→ EXERCISE BRIEF: Where the listing below reaches the line containing "Ge 10.131 2.034 12.464", start writing out lines exactly, and stop once the line containing "Ge 3.4 8.103 15.642" has been written.

→ RECORDS SHOWN:
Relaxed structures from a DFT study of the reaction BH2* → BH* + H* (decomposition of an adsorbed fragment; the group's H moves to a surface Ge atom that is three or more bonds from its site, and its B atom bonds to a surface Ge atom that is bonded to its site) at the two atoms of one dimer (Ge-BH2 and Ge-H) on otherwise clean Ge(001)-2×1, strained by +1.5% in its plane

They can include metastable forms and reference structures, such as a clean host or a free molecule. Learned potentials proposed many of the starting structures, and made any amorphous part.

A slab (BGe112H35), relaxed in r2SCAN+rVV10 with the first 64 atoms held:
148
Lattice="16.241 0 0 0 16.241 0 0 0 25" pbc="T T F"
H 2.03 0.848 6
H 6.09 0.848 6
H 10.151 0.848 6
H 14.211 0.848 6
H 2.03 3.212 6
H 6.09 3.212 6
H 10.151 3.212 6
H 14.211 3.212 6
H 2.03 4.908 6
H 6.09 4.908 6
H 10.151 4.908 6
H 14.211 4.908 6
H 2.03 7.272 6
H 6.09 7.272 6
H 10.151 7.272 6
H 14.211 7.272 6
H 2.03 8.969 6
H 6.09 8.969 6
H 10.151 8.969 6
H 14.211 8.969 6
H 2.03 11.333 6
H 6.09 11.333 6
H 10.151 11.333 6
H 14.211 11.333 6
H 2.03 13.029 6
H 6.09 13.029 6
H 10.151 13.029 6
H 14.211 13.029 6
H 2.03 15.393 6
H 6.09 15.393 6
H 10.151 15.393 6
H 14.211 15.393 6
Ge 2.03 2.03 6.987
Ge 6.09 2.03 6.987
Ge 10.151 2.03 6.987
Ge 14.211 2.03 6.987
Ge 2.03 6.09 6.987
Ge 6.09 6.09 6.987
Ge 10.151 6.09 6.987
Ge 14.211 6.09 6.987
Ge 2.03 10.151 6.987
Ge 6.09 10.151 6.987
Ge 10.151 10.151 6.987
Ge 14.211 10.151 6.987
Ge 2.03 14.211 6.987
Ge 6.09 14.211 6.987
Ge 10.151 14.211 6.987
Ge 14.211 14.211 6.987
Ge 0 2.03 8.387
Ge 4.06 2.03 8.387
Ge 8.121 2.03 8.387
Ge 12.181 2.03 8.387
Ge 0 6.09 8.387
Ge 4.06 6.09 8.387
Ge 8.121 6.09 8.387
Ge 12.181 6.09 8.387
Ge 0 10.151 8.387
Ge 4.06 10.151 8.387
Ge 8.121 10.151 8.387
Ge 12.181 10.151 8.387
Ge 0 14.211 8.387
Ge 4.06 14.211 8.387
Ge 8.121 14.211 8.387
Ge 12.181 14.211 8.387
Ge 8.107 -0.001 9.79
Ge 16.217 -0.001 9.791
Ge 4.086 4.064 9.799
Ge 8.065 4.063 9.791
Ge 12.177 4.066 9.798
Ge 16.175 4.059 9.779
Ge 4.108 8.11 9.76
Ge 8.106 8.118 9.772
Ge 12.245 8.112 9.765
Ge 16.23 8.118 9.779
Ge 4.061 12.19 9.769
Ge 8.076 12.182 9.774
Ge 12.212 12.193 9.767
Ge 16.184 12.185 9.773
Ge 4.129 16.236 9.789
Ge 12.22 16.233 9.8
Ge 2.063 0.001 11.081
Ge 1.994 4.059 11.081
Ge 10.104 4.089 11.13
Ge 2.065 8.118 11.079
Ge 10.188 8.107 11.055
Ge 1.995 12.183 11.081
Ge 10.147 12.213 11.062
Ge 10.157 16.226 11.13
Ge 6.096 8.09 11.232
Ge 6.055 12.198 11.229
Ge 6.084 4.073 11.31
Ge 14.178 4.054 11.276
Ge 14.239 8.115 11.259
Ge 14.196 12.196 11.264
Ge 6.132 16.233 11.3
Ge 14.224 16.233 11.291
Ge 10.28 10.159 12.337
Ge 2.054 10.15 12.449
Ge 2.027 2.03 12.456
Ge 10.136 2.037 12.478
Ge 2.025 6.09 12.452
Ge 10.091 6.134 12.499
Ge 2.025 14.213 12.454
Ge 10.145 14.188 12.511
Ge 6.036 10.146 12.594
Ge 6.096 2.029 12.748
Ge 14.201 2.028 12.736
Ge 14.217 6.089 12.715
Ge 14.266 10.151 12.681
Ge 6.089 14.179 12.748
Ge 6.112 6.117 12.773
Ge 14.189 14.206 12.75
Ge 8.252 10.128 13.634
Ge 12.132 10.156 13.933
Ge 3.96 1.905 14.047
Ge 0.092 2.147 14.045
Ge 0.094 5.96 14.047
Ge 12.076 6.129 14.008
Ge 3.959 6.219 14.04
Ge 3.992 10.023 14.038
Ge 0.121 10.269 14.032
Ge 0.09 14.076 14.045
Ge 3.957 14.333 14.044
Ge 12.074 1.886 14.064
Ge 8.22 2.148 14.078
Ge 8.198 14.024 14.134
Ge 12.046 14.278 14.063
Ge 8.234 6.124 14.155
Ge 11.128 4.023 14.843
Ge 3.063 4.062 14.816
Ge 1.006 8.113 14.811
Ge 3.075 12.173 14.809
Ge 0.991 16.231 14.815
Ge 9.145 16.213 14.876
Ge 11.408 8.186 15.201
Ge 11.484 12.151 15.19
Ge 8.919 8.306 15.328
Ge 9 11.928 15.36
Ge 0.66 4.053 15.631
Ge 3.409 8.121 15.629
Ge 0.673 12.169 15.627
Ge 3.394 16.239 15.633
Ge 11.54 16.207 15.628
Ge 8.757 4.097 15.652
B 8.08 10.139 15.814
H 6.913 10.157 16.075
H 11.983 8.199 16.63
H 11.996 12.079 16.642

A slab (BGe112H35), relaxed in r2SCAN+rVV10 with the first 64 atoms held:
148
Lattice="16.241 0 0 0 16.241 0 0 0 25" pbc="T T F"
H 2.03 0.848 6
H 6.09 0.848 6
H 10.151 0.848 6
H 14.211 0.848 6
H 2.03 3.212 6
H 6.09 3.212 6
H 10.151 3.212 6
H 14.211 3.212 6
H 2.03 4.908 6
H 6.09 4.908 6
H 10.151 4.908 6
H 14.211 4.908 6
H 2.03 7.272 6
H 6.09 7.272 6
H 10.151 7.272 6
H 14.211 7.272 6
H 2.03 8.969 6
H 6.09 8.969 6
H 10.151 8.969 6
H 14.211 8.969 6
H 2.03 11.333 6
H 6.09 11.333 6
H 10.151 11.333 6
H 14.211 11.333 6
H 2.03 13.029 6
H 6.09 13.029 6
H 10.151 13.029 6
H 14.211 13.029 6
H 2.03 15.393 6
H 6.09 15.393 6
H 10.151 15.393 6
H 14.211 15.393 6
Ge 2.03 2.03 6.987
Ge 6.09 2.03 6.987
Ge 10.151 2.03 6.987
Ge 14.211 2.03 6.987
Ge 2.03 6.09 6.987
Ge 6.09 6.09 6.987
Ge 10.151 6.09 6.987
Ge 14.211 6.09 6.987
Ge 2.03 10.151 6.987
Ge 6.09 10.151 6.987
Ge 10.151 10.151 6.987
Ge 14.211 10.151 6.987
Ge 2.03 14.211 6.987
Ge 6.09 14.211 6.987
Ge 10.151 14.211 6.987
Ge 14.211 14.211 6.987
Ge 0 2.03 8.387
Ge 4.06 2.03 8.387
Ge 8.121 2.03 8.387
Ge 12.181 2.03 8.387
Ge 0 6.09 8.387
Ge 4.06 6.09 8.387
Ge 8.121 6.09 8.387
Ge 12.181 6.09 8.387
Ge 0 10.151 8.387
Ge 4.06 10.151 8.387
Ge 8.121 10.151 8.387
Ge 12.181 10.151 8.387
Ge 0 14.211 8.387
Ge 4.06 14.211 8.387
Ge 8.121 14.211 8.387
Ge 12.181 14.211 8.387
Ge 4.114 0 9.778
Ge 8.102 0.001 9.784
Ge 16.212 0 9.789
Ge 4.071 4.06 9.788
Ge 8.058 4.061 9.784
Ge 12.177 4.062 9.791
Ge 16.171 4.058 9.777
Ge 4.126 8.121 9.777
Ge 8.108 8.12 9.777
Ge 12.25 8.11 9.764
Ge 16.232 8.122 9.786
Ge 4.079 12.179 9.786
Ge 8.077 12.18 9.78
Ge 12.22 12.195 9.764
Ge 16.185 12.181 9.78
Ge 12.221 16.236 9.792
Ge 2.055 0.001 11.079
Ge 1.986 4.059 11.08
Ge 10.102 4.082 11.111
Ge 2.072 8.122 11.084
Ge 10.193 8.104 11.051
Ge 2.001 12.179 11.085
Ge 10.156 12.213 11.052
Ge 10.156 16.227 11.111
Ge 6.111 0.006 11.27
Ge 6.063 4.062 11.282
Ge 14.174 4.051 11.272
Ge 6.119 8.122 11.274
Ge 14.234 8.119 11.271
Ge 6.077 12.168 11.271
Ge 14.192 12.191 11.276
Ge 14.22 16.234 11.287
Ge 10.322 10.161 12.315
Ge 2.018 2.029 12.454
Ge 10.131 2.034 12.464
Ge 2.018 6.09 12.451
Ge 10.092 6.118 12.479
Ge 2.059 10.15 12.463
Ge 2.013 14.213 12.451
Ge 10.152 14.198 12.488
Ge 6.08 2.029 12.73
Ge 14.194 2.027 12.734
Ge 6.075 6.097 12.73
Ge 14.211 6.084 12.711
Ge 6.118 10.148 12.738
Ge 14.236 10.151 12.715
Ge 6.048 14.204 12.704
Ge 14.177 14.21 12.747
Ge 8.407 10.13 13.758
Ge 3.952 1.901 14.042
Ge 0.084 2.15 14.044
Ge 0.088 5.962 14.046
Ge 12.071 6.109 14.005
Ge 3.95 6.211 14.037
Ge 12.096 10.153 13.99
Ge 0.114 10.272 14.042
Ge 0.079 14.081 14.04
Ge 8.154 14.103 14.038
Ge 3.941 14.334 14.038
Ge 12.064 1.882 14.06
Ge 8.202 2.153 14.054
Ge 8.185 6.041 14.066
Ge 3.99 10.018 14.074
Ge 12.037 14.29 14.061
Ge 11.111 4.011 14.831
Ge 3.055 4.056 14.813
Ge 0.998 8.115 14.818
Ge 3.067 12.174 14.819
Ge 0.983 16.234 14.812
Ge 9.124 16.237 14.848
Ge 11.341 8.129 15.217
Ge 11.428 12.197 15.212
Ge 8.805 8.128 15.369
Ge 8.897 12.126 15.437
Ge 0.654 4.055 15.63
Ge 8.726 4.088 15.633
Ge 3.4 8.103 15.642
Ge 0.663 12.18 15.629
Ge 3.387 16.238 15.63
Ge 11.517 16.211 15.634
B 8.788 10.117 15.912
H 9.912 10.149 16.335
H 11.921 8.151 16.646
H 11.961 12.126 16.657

→ EXERCISE ANSWER:
Ge 10.131 2.034 12.464
Ge 2.018 6.09 12.451
Ge 10.092 6.118 12.479
Ge 2.059 10.15 12.463
Ge 2.013 14.213 12.451
Ge 10.152 14.198 12.488
Ge 6.08 2.029 12.73
Ge 14.194 2.027 12.734
Ge 6.075 6.097 12.73
Ge 14.211 6.084 12.711
Ge 6.118 10.148 12.738
Ge 14.236 10.151 12.715
Ge 6.048 14.204 12.704
Ge 14.177 14.21 12.747
Ge 8.407 10.13 13.758
Ge 3.952 1.901 14.042
Ge 0.084 2.15 14.044
Ge 0.088 5.962 14.046
Ge 12.071 6.109 14.005
Ge 3.95 6.211 14.037
Ge 12.096 10.153 13.99
Ge 0.114 10.272 14.042
Ge 0.079 14.081 14.04
Ge 8.154 14.103 14.038
Ge 3.941 14.334 14.038
Ge 12.064 1.882 14.06
Ge 8.202 2.153 14.054
Ge 8.185 6.041 14.066
Ge 3.99 10.018 14.074
Ge 12.037 14.29 14.061
Ge 11.111 4.011 14.831
Ge 3.055 4.056 14.813
Ge 0.998 8.115 14.818
Ge 3.067 12.174 14.819
Ge 0.983 16.234 14.812
Ge 9.124 16.237 14.848
Ge 11.341 8.129 15.217
Ge 11.428 12.197 15.212
Ge 8.805 8.128 15.369
Ge 8.897 12.126 15.437
Ge 0.654 4.055 15.63
Ge 8.726 4.088 15.633
Ge 3.4 8.103 15.642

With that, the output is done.